_TASK BRIEF_.
The records below are made of lines; count those holding the word "that" and give the number only.

_Stored items_.
-------
ML-r²SCAN+rVV10 gives the Ba(110)/wolframite-type InTaO₄(010) interface (remark: this method failed a lab check) an ideal work of separation (W_sep) of 1.93 J m-2.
A fitted model's guesses for materials that may not exist:

AuMg10Al2 (Fmmm), (111) surface / ML-r2SCAN / work function φ 3.79 eV
lanthanum hafnium magnesium carbide (La₂Hf₆MgC₃) (P6/mmm), (101̄3) surface / ML-r2SCAN+rVV10 / work function φ 3.32 eV
intermetallic Sn₃Pt₄ (R3̄), (022̄1) surface / ML-r2SCAN+rVV10 / work function φ 4.73 eV
manganese gold carbide (Mn₃AuC₂) (P3̄m1), (0001) surface / ML-r2SCAN / work function φ 4.65 eV
titanium tungsten cobalt boride (TiW₂CoB₃) (Cmcm), (170) surface / ML-r2SCAN / work function φ 4.63 eV
AuY₄SeS₂ (P2/m), (100) surface / ML-r2SCAN / work function φ 3.46 eV
intermetallic TiAl₄Pd₃ (P6/mmm), (101̄1) surface / ML-r2SCAN / work function φ 4.36 eV
RuCrAlNbO₁₀ (Fm3̄m), (211) surface / ML-r2SCAN+U / work function φ 6.91 eV
copper scandium telluride (Cu₃ScTe₄) (I4̄2m), (101) surface / ML-r2SCAN+rVV10 / work function φ 5.32 eV
magnesium thallium germanide (Mg₃Tl₂Ge₃) (Pnma), (100) surface / ML-r2SCAN / work function φ 3.92 eV
intermetallic SrAuAg₄ (Cmcm), (100) surface / ML-r2SCAN / work function φ 3.65 eV
Hf10SiB3 (R3), (01-15) surface / ML-r2SCAN / work function φ 3.59 eV
intermetallic Au₃InSn₄ (P6₃mc), (101̄0) surface / ML-r2SCAN / work function φ 4.28 eV
strontium palladium arsenide (Sr₃Pd₂As₃) (Cmcm), (010) surface / ML-r2SCAN+rVV10 / work function φ 2.97 eV
gallium scandium sulfide (GaSc₂S₄) (Cmcm), (023) surface / ML-r2SCAN / work function φ 4.96 eV
vanadium nickel silicide (VNiSi) (Pnma), (201) surface / ML-r2SCAN / work function φ 4.40 eV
WSn2La2CaO11 (Pnc2, No. 30)
functional: ML-DFT-HSE06
predicted band gap: 4.48 eV

Mo3Mn in contact with a-Al2O3, with 4.5 interfacial O atoms per nm²
functional: ML-DFT-r2SCAN
remark: a learned potential made the glass; this method failed a lab check
effective work function: 4.46 eV

InGaAs (75% In)/AlGaSb (6.25% Al) heterojunction on InAs(001)
functional: ML-HSE06 + SOC
remark: this method failed a lab check
hole barrier from the first layer into the second: -0.49 eV

CdAc2O4(101) surface (Pbca, No. 61), from the bulk band edges
functional: ML-DFT-r2SCAN
ionization potential: 4.41 eV

BiSr2As2 (P4/mbm, No. 127)
functional: ML-DFT-r2SCAN
resistivity at 300 K: 96 μΩ cm

CoNiAlSi2 (P3m1), (11-20) surface
functional: ML-DFT-r2SCAN
surface energy: 1.68 J/m2

Li2ZnS2 (Cmc21)
functional: ML-DFT-r2SCAN
remark: without LO-TO splitting
highest zone-center phonon: 417 cm-1

Cr3TiS6 (P6322, No. 182), chromium–titanium anti-site defect pair, charge: 0
functional: ML-DFT-r2SCAN
energy to exchange two nearby atoms: 0.32 eV

FeSi4P4 (P1, No. 1)
functional: ML-DFT-r2SCAN
static dielectric constant: 18.0

Ga3NbTm9NaO21 (Cmc21, No. 36)
functional: ML-DFT-HSE06
electronic permittivity: 3.65

4H-SiC channel with an a-B0.6Ta0.4O1.9 dielectric
functional: ML-r2SCAN with hybrid band edges
remark: a learned potential made the glass; this method failed a lab check
electron barrier: 0.92 eV

Cs2AuI (Fm-3m), interstitial Au, in the growth that favours it most
functional: ML-r2SCAN with HSE06 band edges
remark: further charges may be stable
formation energy with Fermi level in mid gap: 1.16 eV

a-Si0.7Zn0.21Zr0.09O1.79
functional: ML-DFT-r2SCAN
remark: a learned potential made the glass
static dielectric constant: 5.93

a-In0.76Te0.24O1.62
functional: ML-r2SCAN+rVV10
remark: a learned potential made the glass
Young's modulus: 87 GPa

Rh3TcO8 (C2)
functional: ML-DFT-r2SCAN
bulk modulus: 175 GPa

PdAg5La2Ca3Sr2 (P1, No. 1)
functional: ML-DFT-r2SCAN
plasma frequency: 2.40 eV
-------
_RESULT OF THIS TASK_.
2